▸ **Exercise directions**: Write out all of the listing exactly. Add nothing to it.

▸ **Material provided**:
"""
Estimates, from a fitted model

Columns: ML-estimated lattice parameter c [angstroms]; ML-estimated θ_D [K]; ML-estimated atomic volume Ω [Å³]
PrSc2IO4 (P4/mmm, no. 123) 12.9, 355, 16.61
Tb5Co19P12 (P-62m, no. 189) 3.35, 464, 12.89
Ca2Zn(ClO)2 (I4/mmm, no. 139) 19.3, 383, 16.46
P63/m KSnBe2N2O6F 10.5, 360, 13.23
"""
▸ **Solution**:
Estimates, from a fitted model

Columns: ML-estimated lattice parameter c [angstroms]; ML-estimated θ_D [K]; ML-estimated atomic volume Ω [Å³]
PrSc2IO4 (P4/mmm, no. 123) 12.9, 355, 16.61
Tb5Co19P12 (P-62m, no. 189) 3.35, 464, 12.89
Ca2Zn(ClO)2 (I4/mmm, no. 139) 19.3, 383, 16.46
P63/m KSnBe2N2O6F 10.5, 360, 13.23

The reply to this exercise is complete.